▶ **TASK**
Only the lines below, from the one with "When LaAl4B3O12 (space" through the one with "We ran ML-r²SCAN on SrInAlSnO6", are to be written out, exactly.

+++ DATA FOR THIS TASK

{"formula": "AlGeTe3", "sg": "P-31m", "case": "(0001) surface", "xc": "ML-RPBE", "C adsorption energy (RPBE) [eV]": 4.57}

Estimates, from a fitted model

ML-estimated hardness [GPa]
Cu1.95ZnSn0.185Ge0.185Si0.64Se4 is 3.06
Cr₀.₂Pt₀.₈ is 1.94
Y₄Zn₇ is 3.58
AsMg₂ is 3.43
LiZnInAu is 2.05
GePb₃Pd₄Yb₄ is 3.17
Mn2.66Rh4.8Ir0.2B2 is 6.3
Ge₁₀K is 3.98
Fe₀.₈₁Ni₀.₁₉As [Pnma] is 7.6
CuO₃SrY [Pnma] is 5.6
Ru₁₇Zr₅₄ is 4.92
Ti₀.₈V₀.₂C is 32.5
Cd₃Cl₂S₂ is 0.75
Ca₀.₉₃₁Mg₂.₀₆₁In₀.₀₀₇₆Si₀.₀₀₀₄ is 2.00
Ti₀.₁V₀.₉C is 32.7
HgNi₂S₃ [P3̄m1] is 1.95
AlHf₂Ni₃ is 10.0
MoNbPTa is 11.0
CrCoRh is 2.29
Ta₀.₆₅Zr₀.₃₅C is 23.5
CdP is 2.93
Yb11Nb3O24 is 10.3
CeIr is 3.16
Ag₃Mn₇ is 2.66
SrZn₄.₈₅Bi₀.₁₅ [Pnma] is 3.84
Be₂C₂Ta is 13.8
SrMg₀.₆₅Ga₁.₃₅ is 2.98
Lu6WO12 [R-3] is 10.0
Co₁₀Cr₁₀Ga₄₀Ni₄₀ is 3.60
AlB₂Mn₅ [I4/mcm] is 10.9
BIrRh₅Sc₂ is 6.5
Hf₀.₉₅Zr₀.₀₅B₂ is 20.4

++++++
+++ DATA FOR THIS TASK

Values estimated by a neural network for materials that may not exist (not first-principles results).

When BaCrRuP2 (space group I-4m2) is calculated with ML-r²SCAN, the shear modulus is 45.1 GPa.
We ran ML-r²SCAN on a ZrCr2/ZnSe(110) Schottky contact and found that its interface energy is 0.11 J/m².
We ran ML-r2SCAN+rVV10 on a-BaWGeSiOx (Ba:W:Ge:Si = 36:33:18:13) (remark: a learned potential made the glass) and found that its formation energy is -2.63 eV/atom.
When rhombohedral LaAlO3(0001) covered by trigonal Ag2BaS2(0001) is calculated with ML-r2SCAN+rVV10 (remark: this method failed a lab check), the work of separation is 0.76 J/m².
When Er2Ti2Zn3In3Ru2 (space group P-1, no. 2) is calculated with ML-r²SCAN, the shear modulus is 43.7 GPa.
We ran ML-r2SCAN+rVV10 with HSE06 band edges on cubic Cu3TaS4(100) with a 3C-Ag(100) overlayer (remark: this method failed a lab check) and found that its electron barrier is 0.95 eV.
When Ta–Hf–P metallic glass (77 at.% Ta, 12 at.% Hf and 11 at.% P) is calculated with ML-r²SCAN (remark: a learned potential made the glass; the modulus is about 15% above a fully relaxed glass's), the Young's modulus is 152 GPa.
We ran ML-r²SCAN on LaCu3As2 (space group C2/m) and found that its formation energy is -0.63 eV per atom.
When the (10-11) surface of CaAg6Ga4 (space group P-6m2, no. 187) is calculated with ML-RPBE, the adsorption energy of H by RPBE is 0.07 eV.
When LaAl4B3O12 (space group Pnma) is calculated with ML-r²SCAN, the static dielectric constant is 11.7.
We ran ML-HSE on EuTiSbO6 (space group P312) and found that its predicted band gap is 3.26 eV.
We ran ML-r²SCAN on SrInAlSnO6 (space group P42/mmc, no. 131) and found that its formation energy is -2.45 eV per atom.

++++++

▶ **RESULT OF THE EXERCISE**
When LaAl4B3O12 (space group Pnma) is calculated with ML-r²SCAN, the static dielectric constant is 11.7.
We ran ML-HSE on EuTiSbO6 (space group P312) and found that its predicted band gap is 3.26 eV.
We ran ML-r²SCAN on SrInAlSnO6 (space group P42/mmc, no. 131) and found that its formation energy is -2.45 eV per atom.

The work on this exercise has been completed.